About this task
Filter the records, keeping every line that has the string "trigonal".

Stored data
Calculations on monoclinic VBaAs2O8 [C2/m, #12] with r2SCAN yield a largest on-site spin moment of 0.857 μB.

Calculations on monoclinic H4FeO2Br2 [C2/m, #12] with r2SCAN+rVV10 yield a largest on-site spin moment of 3.482 μB.

With PBEsol, we obtain for monoclinic V2MgP2O10 [C2/m, #12] a largest on-site spin moment of 0.738 μB.

With AM05, we obtain for trigonal Mo2FeCsO8 [P-3, #147] (remark: not the ground state) a largest on-site spin moment of 3.982 μB.

With PBEsol+SOC, we obtain for a (001)-oriented film of neodymium monotelluride (NdTe) (ca. 10 Å thick) a largest on-site spin moment of 3.265 μB and a max. abs. orbital moment on a single atom of 2.868 μB.

Calculations on ErMnO3 [Pnma] with PBEsol yield a largest on-site spin moment of 2.816 μB.

With PBEsol, we obtain for orthorhombic MnUO4 [Imma, #74] a largest on-site spin moment of 4.114 μB.

Calculations on a free-standing 2D crystal of monoclinic NiS6F2 [C2/m, #12] (2-layer stack) with r2SCAN+rVV10 (remark: not the ground state) yield a largest on-site spin moment of 1.636 μB.

With PBEsol, we obtain for a C_O center (next to 3 Al) in orthorhombic magnesium aluminum oxide (MgAl2O4) [Cmcm, #63] (6.25% C-doped) (remark: doubtful: two programs disagree under PBEsol) a largest on-site spin moment of 0.989 μB.

Calculations on Cs2MoF6 [P-3m1] with rVV10 yield a largest on-site spin moment of 1.644 μB.

Calculations on a tetragonal AgCoHf4(101) slab [P4/mmm, #123] (d_slab = 9.1 Å) with HSE06 (remark: doubtful) yield a largest on-site spin moment of 1.669 μB.

Calculations on a monoclinic TiMn2Se4(010) slab [Cm, #8] (d_slab = 3.5 Å) with HISS yield a largest on-site spin moment of 4.612 μB.

Calculations on monoclinic MnAgBr3 [C2/m, #12] with r2SCAN yield a largest on-site spin moment of 4.499 μB.

Calculations on orthorhombic nickel metavanadate (NiV2O6) [Amm2, #38] with MS-PBEl yield a largest on-site spin moment of 1.634 μB.

Calculations on rhombohedral TiHfFeLiO6 [R3, #146] with TASK yield a largest on-site spin moment of 4.225 μB.

Calculations on the (010) surface of Mn2ZrWO8 [Cmmm] (3.5 Å film) with r2SCAN (remark: not the ground state) yield a largest on-site spin moment of 3.438 μB.

With r2SCAN, we obtain for a Sb_Cu center in ilmenite-type VCuO3 [R-3, #148] (site fraction 1/8) (remark: doubtful: two programs disagree under PBEsol) a largest on-site spin moment of 1.118 μB.

Calculations on a (001)-oriented film of HfIn2O5 (~11 Å thick, indexed on the ordered crystal's axes, outermost In replaced by V) with HSE06 yield a largest on-site spin moment of 1.833 μB.

With PBEsol+U, we obtain for monoclinic MnHfO4 [P2/c, #13] (remark: not the ground state) a largest on-site spin moment of 2.949 μB.

Calculations on a trigonal IrBaSbO6(11-20) slab [P312, #149] (d_slab = 5.3 Å) with r2SCAN+D3(BJ) yield a largest on-site spin moment of 0.000 μB.

With HISS, we obtain for orthorhombic NiCo3Ca4O4 [Fmmm, #69] a largest on-site spin moment of 1.441 μB.

With LDA, we obtain for orthorhombic ZrMnCu2S4 [Fmm2, #42] a largest on-site spin moment of 3.846 μB.

Calculations on the (110) surface of HfV2O6 [C2/m] (9.7 Å film) with HSE06 yield a largest on-site spin moment of 0.803 μB.

Calculations on wurtz-kesterite SnCoLi2S4 with PBEsol yield a largest on-site spin moment of 2.131 μB.

With r2SCAN, we obtain for a monoclinic MnCrY2O6(010) slab [P21/c, #14] (d_slab = 8.5 Å) (remark: not the ground state) a largest on-site spin moment of 3.370 μB.

With PBEsol, we obtain for a P_O center (site 2 of 2) in beta-BeH2O2 (site fraction 1/16) (remark: doubtful: the result may have an error that comes from the set-up or the analysis) a largest on-site spin moment of 0.111 μB.

With mBEEF, we obtain for the (100) surface of CuZrF6 [C2/m] (8.6 Å film) a largest on-site spin moment of 0.813 μB.

With LDA, we obtain for CsKOs2F12 [R-3m] a largest on-site spin moment of 1.928 μB.

Calculations on a Heusler InPd2Dy(110) slab (d_slab = 4.7 Å) with PBEsol+SOC yield a largest on-site spin moment of 4.425 μB and a max. abs. orbital moment on a single atom of 2.924 μB.

Calculations on a neutral Fe vacancy in Ba3Fe2InO9 [P-3m1] (30-atom cell) with HSE06 yield a largest on-site spin moment of 3.052 μB.

With r2SCAN, we obtain for a cubic ReEuBa2O6(110) slab [Fm-3m, #225] (d_slab = 6.0 Å) (remark: not the ground state) a largest on-site spin moment of 6.405 μB.

With r2SCAN+D3(BJ), we obtain for an As_O center (next to 1 W) in wolframite-type magnesium tungsten oxide (site fraction 1/16) (remark: doubtful: differences from other cells or methods may come from unequal k-meshes, smearings or other settings) a largest on-site spin moment of 0.319 μB.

Simulation summary

We ran r2SCAN on V(Co)-mediated Ti(Co) diffusion in CaF2-type CoSi₂ (path: the lowest for long-range travel) (remark: not checked against measurements) and found that its migration energy barrier is 2.94 eV, its activation volume for migration (positive when the barrier increases with pressure) is 7.3 Å³, its rate of change of the diffusion barrier with equibiaxial tensile strain in the (001) plane, lowest value over orientations is -209 meV/%, its dE_m/dε for in-plane biaxial strain, (001) plane (ε > 0 in tension, max. over orientations) is 66 meV/%, its min. dE_m/dε over orientations (uniaxial stress ∥ [100], tensile ε > 0) is -109 meV/% and its maximum strain derivative of the migration barrier over orientations, uniaxial stress along [100] (tensile strain positive) is 63 meV/%.
When the gas-phase EI fragmentation CHFClBr + e⁻ → [CHFBr]⁺ + Cl + 2e⁻ is calculated with PBE0-D3(BJ)//ωB97X-D3(BJ), the 0 K thermochemical threshold energy is 11.76 eV.
When the nearest metal to an H on metal at an O vacancy holding one H (charge +1) in amorphous InGaZnO4 of low density (5.24 g/cm³) is calculated with HSE06 on r2SCAN geometries (remark: such values missed their lab check; a learned potential made the glass; some sites aren't minima in HSE06; some sites include a lasting rearrangement of the glass), the maximum absolute ⁷¹Ga quadrupolar coupling constant C_Q among 13 sites where that atom is Ga is 24.1 MHz and the ⁷¹Ga NMR C_Q magnitude spread (1σ, 13 sites where that atom is Ga) is 5.3 MHz.
We ran r2SCAN+rVV10 on the band of the O-H stretch of OH bonded to Si (2 modes per cell) at the reacting site before the step O-H* + SiH2I2 → O-SiH2I* + HI on amorphous SiO₂ surface with 4.1 OH groups per nm² (in-plane cell area of 1.5 nm²) (remark: such values missed their lab check in r2SCAN+rVV10; one small patch, and a learned potential made the glass) and found that its ω_harm (intensity-weighted mean) is 3842 cm-1, its anharmonic wavenumber estimated from a Morse potential is 3657 cm-1 and its harmonic frequency with H replaced by D is 2798 cm-1.
When B migration by the vacancy mechanism in β-Ga2O3 (space group C2/m) (path: the lowest for long-range travel along one line, on Ga's site, paired with a vacancy of Ga, charge -3) is calculated with r2SCAN (remark: not checked against measurements), the migration energy barrier is 2.13 eV.
We ran r2SCAN+rVV10 on the reaction Sc(acac)* + Hacac(g) → Sc(acac)2* + H* (on O) at a top Sc atom (originally bonded to 5 O) on clean bixbyite Sc₂O₃(111) (surface area of 1.67 nm² per cell) (remark: not checked against measurements; a state may be metastable) and found that its ligand uptake energy (negative = exothermic) is -1.77 eV.
When the gas-phase dissociation In(vinyl)2⁺ → In(vinyl) + C2H3⁺ is calculated with ωB97M-V//ωB97X-D3(BJ) (remark: not checked against measurements), the D(0 K) is 3.93 eV.
We ran harmonic transition-state theory on optB88-vdW//rev-vdW-DF2 on the loss of one H atom from adsorbed CH₃CHC(O)CHCCC to the Ir(211) surface, leaving CH₂CHC(O)CHCCC* and H* (remark: the same calculation in rev-vdW-DF2 missed its lab check on barriers) and found that its 200 °C forward rate constant, log10(k/s⁻¹) is 7.0, its 300 °C forward rate constant, log10(k/s⁻¹) is 8.0, its 400 °C forward rate constant, log10(k/s⁻¹) is 8.7 and its log10 of the backward rate constant in site⁻¹ s⁻¹ at 300 °C and unit coverages is 3.7.
When the gas-phase oxidative addition Ir(MeCp) + SiH2Cl2 → Ir(SiH2Cl)(MeCp)Cl is calculated with r2SCAN-D4//ωB97X-D3(BJ) (remark: the same calculation in ωB97M-V missed its lab check on transition metals' reaction enthalpies; strong spin-orbit coupling is left out), the enthalpy of reaction at 298 K is -326.7 kJ mol⁻¹.
When a surface O atom (bonded to H and Al, and to Si of the adsorbate; 0.5 Å below the adsorbate-free surface's top heavy atom) beside intact adsorbed SiI4 on amorphous Al₂O₃ with a surface OH density of 7.2 nm⁻² (θ = 0.90 nm⁻²) is calculated with r2SCAN+rVV10 (remark: one small patch, and a learned potential made the glass; the surface is metastable, as it has a lower form; at best metastable, as a reacted form is lower), the O–H bond length is 0.97 Å, the O–Al bond length is 1.93 Å and the O–Si(ads) bond length is 1.84 Å.
When the gas-phase reaction Nb(NtBu)I3 → Nb(NtBu)I2 + I is calculated with a collision-limit estimate on ωB97M-V//PBE0-D3(BJ) (remark: not checked against measurements; unsure, as CCSD(T) disagrees), the upper-bound log10 k(p→∞) at 200 °C, with k in s⁻¹ is -12.9, the upper-bound log10 k(p→∞) at 300 °C, with k in s⁻¹ is -7.4 and the upper-bound log10 k(p→∞) at 400 °C, with k in s⁻¹ is -3.5.
We ran LAK on r2SCAN geometries on a Zn atom (neighbours O at 1.94, 1.97, 2.01 and 2.05 Å; nearest metal In at 2.96 Å; 4.78 Å from the defect) at an O vacancy holding two H (charge +1; as H2; the missing O was bonded to 1 In, 1 Ga and 1 Zn; nearest metals Ga at 2.0 Å, Zn at 2.0 Å, In at 2.9 Å, Ga at 3.1 Å and Ga at 3.2 Å) in amorphous In-Ga-Zn oxide (In:Ga:Zn = 1:2:1) (remark: not checked against measurements; a learned potential made the glass; the isotropic part lacks core polarization; this form is never the stable one in HSE06) and found that its ⁶⁷Zn isotropic hf coupling is 12.0 MHz, its ⁶⁷Zn hyperfine principal value (smallest in magnitude) is 11.2 MHz, its zinc-67 principal hyperfine parameter A of intermediate magnitude is 11.5 MHz and its principal ⁶⁷Zn hyperfine coupling constant of largest magnitude is 13.2 MHz.
When SiGe (F-43m) with Al on 3.7% of the Si sites (8.7×10²⁰ cm⁻³) (ordered alloy, periodic array of neutral dopants, at the undoped r2SCAN lattice) is calculated with r2SCAN (remark: not checked against measurements), the average linear lattice strain if the cell were allowed to relax is 0.131 %, the solute lattice expansion coefficient (linear strain per solute number density) is 1.51 Å³ and the calculated bandgap shift caused solely by the dopants' lattice strain is 0.006 eV.
We ran HSE06 on Fᵢ in monoclinic HfO₂ (total spin moment of 1 μB in the 0 charge state and 0 μB in the -1 charge state, with a metastable structure in the 0 charge state) and found that its (0/-) level relative to the valence band maximum is 1.23 eV and its (0/-) level's depth below the conduction band minimum is 4.49 eV.
We ran r2SCAN on a Ga atom (bonded to 4 O; 3.41 Å from the defect) at an O vacancy (charge 0; the missing O was bonded to 2 In and 1 Ga; nearest metals Ga at 1.6 Å, In at 1.9 Å, In at 2.4 Å, Ga at 3.0 Å and Ga at 3.4 Å) in amorphous In-Ga oxide (In:Ga = 1:2) (remark: not checked against measurements; a learned potential made the glass; with the core hole its sign may differ) and found that its initial-state contribution to the Ga 1s binding energy shift from the average over Ga atoms in the defect-free film is 0.23 eV and its initial-state chemical shift of the Ga 1s XPS binding energy from the same atom's defect-free value is -0.03 eV.
When a slab model of the orthorhombic Pca21 ZrO₂ (100) surface (free-standing, 6 cation layers) (polar axis along c, 2 HF adsorbed on each surface per 26 Å² cell) is calculated with one-shot HSE06 on r2SCAN+rVV10 orbitals and geometries (remark: not checked against measurements; sensitive to the arrangement of H; the k-mesh can miss a band edge), the two-surface average ionization energy (IE) is 8.47 eV, the electron affinity χ (two-surface average) is 2.77 eV and the calculated Eg (counting any surface states) is 5.7 eV.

Solution to this problem
With AM05, we obtain for trigonal Mo2FeCsO8 [P-3, #147] (remark: not the ground state) a largest on-site spin moment of 3.982 μB.
Calculations on a trigonal IrBaSbO6(11-20) slab [P312, #149] (d_slab = 5.3 Å) with r2SCAN+D3(BJ) yield a largest on-site spin moment of 0.000 μB.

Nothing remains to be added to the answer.